## To do
From the records below, transcribe only the lines running from the one with "SrMgTe₂(101̄4); R3̄m; -;" through the one with "Sc₃V₇Mo₇Ir₃C₁₆(202̄1); P6̄m2; -;". Keep both of those end lines.

## Supplied material
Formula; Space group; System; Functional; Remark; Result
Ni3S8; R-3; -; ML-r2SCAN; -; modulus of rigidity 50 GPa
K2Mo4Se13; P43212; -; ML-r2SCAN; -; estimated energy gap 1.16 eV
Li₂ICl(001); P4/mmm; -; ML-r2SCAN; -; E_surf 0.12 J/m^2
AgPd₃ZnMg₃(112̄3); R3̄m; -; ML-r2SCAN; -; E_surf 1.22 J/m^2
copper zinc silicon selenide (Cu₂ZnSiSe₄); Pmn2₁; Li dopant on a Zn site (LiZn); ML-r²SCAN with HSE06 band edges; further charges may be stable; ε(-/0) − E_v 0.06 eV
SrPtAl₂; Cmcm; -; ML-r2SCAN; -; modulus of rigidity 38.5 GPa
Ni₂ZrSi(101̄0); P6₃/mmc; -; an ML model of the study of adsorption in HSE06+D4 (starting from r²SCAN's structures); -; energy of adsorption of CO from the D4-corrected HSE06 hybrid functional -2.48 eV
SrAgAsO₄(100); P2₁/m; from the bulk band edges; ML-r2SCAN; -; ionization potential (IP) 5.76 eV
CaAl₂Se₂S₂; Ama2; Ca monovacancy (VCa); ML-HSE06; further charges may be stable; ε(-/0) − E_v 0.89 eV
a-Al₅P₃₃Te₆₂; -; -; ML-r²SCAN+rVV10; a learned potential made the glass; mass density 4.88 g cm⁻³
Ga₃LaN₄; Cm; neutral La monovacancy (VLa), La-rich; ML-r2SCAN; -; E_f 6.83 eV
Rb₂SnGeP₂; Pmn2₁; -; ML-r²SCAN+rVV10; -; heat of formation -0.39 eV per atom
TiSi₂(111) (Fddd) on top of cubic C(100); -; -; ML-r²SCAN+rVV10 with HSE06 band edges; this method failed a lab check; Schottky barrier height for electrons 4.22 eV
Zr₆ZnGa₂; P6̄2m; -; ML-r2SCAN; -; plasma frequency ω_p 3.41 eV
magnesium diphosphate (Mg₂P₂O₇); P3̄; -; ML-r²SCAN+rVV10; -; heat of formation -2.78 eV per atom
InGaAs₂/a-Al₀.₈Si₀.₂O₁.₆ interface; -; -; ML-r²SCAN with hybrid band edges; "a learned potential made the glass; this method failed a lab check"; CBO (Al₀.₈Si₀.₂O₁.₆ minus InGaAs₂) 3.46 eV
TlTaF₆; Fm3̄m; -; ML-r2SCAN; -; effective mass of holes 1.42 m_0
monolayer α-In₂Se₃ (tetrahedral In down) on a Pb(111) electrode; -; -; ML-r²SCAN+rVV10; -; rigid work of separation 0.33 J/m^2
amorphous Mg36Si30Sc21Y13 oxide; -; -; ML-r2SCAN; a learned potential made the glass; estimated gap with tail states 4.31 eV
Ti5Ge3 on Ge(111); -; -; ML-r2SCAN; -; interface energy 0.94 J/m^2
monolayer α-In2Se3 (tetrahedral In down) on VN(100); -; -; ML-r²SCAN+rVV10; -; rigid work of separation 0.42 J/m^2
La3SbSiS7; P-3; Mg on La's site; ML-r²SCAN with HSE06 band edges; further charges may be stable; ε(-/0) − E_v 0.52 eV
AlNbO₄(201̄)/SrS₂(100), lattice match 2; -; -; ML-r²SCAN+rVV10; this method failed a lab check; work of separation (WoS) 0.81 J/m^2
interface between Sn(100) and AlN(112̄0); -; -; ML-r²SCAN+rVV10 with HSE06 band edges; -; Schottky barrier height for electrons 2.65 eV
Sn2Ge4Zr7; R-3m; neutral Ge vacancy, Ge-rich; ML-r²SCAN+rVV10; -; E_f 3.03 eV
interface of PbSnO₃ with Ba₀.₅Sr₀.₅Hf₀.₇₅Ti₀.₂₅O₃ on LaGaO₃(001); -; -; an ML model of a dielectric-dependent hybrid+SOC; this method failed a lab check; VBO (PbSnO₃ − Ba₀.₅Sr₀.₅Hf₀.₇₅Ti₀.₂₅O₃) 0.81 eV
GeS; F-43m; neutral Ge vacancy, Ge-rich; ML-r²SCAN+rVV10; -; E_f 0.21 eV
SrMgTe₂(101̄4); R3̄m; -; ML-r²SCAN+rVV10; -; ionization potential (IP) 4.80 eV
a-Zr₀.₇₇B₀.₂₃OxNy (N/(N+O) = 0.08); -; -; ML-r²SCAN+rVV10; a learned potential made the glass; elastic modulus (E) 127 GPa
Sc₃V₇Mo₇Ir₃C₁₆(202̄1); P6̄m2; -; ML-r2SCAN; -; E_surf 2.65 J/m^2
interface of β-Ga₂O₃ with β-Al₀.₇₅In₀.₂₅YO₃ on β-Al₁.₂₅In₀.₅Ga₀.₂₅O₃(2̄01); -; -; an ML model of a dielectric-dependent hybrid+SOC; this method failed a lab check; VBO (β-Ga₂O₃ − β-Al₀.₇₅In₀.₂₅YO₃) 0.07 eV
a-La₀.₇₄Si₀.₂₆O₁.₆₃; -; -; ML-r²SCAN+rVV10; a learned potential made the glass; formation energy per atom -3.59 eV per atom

--

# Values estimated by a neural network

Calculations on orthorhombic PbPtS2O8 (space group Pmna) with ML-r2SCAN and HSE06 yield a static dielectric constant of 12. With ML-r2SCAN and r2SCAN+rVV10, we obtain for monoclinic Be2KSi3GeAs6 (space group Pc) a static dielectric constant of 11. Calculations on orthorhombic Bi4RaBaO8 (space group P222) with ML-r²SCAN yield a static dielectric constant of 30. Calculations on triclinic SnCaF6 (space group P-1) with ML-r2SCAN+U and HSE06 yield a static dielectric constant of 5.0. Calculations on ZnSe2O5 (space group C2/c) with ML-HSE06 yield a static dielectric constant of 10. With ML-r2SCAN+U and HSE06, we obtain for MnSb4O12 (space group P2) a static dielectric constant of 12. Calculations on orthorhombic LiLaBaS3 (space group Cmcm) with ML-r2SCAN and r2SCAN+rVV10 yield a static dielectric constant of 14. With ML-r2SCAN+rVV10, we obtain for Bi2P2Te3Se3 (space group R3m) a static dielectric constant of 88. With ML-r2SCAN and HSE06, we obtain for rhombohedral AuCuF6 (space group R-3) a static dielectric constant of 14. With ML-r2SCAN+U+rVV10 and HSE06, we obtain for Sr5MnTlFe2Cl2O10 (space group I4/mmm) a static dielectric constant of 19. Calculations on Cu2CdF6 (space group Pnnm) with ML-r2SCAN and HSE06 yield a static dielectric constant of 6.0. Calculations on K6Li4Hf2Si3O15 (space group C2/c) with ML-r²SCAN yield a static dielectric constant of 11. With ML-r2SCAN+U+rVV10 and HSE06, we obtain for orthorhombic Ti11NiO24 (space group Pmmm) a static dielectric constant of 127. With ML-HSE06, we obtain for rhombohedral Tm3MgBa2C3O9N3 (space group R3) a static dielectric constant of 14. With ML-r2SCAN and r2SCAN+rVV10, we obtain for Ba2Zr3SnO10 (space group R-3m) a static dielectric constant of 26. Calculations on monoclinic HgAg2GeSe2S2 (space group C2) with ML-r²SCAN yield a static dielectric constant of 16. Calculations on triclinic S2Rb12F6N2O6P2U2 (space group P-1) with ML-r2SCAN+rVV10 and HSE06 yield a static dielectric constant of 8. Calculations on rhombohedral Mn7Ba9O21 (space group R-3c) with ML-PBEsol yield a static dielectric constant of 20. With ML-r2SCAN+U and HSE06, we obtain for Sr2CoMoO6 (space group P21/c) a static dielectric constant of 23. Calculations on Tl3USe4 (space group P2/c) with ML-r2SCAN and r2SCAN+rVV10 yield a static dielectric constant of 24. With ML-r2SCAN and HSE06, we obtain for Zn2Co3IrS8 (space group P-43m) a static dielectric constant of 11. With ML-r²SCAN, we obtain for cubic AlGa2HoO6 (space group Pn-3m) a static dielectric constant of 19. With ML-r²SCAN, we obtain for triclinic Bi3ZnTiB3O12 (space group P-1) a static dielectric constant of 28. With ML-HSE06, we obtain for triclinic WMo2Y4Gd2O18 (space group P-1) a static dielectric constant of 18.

==

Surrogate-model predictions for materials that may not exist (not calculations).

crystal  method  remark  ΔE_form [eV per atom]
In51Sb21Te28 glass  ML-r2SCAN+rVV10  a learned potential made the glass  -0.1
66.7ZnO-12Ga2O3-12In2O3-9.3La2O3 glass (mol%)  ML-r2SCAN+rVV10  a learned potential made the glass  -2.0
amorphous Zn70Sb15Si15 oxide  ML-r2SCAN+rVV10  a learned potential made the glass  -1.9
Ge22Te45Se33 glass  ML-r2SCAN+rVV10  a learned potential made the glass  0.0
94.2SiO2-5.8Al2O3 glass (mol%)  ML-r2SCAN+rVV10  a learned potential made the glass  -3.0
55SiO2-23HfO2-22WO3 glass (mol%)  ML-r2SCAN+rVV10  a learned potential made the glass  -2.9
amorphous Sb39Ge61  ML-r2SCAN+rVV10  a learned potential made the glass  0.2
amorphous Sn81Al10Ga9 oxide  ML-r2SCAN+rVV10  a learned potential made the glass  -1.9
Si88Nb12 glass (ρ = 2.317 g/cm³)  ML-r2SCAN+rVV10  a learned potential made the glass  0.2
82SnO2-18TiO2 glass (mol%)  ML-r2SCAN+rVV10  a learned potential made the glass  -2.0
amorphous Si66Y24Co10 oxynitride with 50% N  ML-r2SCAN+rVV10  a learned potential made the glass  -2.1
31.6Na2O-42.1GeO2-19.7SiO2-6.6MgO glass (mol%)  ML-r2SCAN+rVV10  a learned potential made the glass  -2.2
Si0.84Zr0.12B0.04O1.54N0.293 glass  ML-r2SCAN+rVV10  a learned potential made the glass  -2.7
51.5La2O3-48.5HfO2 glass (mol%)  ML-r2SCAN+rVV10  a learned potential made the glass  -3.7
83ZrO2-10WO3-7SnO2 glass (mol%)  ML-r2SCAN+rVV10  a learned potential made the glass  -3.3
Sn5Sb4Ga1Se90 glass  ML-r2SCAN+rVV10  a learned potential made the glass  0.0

## Task answer
SrMgTe₂(101̄4); R3̄m; -; ML-r²SCAN+rVV10; -; ionization potential (IP) 4.80 eV
a-Zr₀.₇₇B₀.₂₃OxNy (N/(N+O) = 0.08); -; -; ML-r²SCAN+rVV10; a learned potential made the glass; elastic modulus (E) 127 GPa
Sc₃V₇Mo₇Ir₃C₁₆(202̄1); P6̄m2; -; ML-r2SCAN; -; E_surf 2.65 J/m^2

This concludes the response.